### What is being asked:
No record may be omitted; give all of them again exactly.

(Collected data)
☆ ☆ ☆ ☆

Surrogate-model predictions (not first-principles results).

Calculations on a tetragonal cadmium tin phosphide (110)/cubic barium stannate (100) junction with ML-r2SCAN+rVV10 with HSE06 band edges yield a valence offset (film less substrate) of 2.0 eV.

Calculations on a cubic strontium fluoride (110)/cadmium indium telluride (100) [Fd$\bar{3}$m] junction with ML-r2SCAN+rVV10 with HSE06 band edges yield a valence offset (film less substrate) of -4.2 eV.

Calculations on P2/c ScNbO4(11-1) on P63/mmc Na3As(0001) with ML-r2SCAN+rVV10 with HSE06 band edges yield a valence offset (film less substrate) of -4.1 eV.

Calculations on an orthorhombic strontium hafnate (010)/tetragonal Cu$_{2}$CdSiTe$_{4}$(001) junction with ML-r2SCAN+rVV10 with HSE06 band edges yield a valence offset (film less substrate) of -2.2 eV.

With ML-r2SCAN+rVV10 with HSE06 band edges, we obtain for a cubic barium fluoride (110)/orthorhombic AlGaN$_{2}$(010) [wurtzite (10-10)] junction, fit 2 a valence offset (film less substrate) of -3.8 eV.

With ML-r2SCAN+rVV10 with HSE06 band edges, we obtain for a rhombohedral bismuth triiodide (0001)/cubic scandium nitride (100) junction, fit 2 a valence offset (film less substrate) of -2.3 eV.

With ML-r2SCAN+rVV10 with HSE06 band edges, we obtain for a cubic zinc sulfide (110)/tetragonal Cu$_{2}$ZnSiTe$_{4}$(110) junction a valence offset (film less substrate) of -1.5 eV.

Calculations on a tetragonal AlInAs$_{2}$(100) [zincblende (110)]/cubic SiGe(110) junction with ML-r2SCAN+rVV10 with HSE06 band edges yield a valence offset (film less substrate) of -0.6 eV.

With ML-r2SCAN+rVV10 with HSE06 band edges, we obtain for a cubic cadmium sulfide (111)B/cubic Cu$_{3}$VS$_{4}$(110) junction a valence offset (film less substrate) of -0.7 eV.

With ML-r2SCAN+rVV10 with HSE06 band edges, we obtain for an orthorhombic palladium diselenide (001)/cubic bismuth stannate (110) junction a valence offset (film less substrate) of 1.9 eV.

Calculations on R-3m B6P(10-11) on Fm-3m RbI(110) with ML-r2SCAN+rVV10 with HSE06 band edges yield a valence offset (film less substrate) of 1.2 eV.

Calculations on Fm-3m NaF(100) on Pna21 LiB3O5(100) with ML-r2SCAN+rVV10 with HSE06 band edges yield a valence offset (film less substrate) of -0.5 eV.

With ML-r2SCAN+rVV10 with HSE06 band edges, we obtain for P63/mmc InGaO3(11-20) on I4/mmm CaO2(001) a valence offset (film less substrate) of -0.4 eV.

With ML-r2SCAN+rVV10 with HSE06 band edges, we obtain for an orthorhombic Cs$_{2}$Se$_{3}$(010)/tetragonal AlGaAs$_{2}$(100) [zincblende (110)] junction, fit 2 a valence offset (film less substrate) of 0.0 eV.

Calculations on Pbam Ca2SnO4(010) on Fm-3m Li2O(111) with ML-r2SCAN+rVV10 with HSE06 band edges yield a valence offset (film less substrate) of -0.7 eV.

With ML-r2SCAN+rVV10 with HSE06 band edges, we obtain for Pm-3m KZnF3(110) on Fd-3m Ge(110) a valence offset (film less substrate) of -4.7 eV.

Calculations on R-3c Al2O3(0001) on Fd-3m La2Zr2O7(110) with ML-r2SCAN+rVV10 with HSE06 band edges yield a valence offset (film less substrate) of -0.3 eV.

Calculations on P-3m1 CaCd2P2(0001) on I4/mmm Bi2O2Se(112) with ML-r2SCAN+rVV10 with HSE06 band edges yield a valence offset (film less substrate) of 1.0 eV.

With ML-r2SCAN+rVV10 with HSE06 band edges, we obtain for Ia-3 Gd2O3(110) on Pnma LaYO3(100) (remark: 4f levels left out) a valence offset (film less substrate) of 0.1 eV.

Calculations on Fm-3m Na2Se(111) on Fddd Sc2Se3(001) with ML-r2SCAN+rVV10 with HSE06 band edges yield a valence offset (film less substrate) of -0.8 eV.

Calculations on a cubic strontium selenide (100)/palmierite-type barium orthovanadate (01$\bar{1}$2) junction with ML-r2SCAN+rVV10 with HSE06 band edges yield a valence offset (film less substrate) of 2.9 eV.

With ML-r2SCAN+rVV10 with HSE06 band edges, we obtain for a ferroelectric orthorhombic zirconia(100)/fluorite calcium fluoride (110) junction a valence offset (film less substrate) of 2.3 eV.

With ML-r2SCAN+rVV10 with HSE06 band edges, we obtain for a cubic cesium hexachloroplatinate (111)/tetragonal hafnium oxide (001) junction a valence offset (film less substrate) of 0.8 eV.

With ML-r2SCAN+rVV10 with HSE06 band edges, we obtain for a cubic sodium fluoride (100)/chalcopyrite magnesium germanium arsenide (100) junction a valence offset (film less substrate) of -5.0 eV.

☆ ☆ ☆ ☆

### Exercise result:
Surrogate-model predictions (not first-principles results).

Calculations on a tetragonal cadmium tin phosphide (110)/cubic barium stannate (100) junction with ML-r2SCAN+rVV10 with HSE06 band edges yield a valence offset (film less substrate) of 2.0 eV.

Calculations on a cubic strontium fluoride (110)/cadmium indium telluride (100) [Fd$\bar{3}$m] junction with ML-r2SCAN+rVV10 with HSE06 band edges yield a valence offset (film less substrate) of -4.2 eV.

Calculations on P2/c ScNbO4(11-1) on P63/mmc Na3As(0001) with ML-r2SCAN+rVV10 with HSE06 band edges yield a valence offset (film less substrate) of -4.1 eV.

Calculations on an orthorhombic strontium hafnate (010)/tetragonal Cu$_{2}$CdSiTe$_{4}$(001) junction with ML-r2SCAN+rVV10 with HSE06 band edges yield a valence offset (film less substrate) of -2.2 eV.

With ML-r2SCAN+rVV10 with HSE06 band edges, we obtain for a cubic barium fluoride (110)/orthorhombic AlGaN$_{2}$(010) [wurtzite (10-10)] junction, fit 2 a valence offset (film less substrate) of -3.8 eV.

With ML-r2SCAN+rVV10 with HSE06 band edges, we obtain for a rhombohedral bismuth triiodide (0001)/cubic scandium nitride (100) junction, fit 2 a valence offset (film less substrate) of -2.3 eV.

With ML-r2SCAN+rVV10 with HSE06 band edges, we obtain for a cubic zinc sulfide (110)/tetragonal Cu$_{2}$ZnSiTe$_{4}$(110) junction a valence offset (film less substrate) of -1.5 eV.

Calculations on a tetragonal AlInAs$_{2}$(100) [zincblende (110)]/cubic SiGe(110) junction with ML-r2SCAN+rVV10 with HSE06 band edges yield a valence offset (film less substrate) of -0.6 eV.

With ML-r2SCAN+rVV10 with HSE06 band edges, we obtain for a cubic cadmium sulfide (111)B/cubic Cu$_{3}$VS$_{4}$(110) junction a valence offset (film less substrate) of -0.7 eV.

With ML-r2SCAN+rVV10 with HSE06 band edges, we obtain for an orthorhombic palladium diselenide (001)/cubic bismuth stannate (110) junction a valence offset (film less substrate) of 1.9 eV.

Calculations on R-3m B6P(10-11) on Fm-3m RbI(110) with ML-r2SCAN+rVV10 with HSE06 band edges yield a valence offset (film less substrate) of 1.2 eV.

Calculations on Fm-3m NaF(100) on Pna21 LiB3O5(100) with ML-r2SCAN+rVV10 with HSE06 band edges yield a valence offset (film less substrate) of -0.5 eV.

With ML-r2SCAN+rVV10 with HSE06 band edges, we obtain for P63/mmc InGaO3(11-20) on I4/mmm CaO2(001) a valence offset (film less substrate) of -0.4 eV.

With ML-r2SCAN+rVV10 with HSE06 band edges, we obtain for an orthorhombic Cs$_{2}$Se$_{3}$(010)/tetragonal AlGaAs$_{2}$(100) [zincblende (110)] junction, fit 2 a valence offset (film less substrate) of 0.0 eV.

Calculations on Pbam Ca2SnO4(010) on Fm-3m Li2O(111) with ML-r2SCAN+rVV10 with HSE06 band edges yield a valence offset (film less substrate) of -0.7 eV.

With ML-r2SCAN+rVV10 with HSE06 band edges, we obtain for Pm-3m KZnF3(110) on Fd-3m Ge(110) a valence offset (film less substrate) of -4.7 eV.

Calculations on R-3c Al2O3(0001) on Fd-3m La2Zr2O7(110) with ML-r2SCAN+rVV10 with HSE06 band edges yield a valence offset (film less substrate) of -0.3 eV.

Calculations on P-3m1 CaCd2P2(0001) on I4/mmm Bi2O2Se(112) with ML-r2SCAN+rVV10 with HSE06 band edges yield a valence offset (film less substrate) of 1.0 eV.

With ML-r2SCAN+rVV10 with HSE06 band edges, we obtain for Ia-3 Gd2O3(110) on Pnma LaYO3(100) (remark: 4f levels left out) a valence offset (film less substrate) of 0.1 eV.

Calculations on Fm-3m Na2Se(111) on Fddd Sc2Se3(001) with ML-r2SCAN+rVV10 with HSE06 band edges yield a valence offset (film less substrate) of -0.8 eV.

Calculations on a cubic strontium selenide (100)/palmierite-type barium orthovanadate (01$\bar{1}$2) junction with ML-r2SCAN+rVV10 with HSE06 band edges yield a valence offset (film less substrate) of 2.9 eV.

With ML-r2SCAN+rVV10 with HSE06 band edges, we obtain for a ferroelectric orthorhombic zirconia(100)/fluorite calcium fluoride (110) junction a valence offset (film less substrate) of 2.3 eV.

With ML-r2SCAN+rVV10 with HSE06 band edges, we obtain for a cubic cesium hexachloroplatinate (111)/tetragonal hafnium oxide (001) junction a valence offset (film less substrate) of 0.8 eV.

With ML-r2SCAN+rVV10 with HSE06 band edges, we obtain for a cubic sodium fluoride (100)/chalcopyrite magnesium germanium arsenide (100) junction a valence offset (film less substrate) of -5.0 eV.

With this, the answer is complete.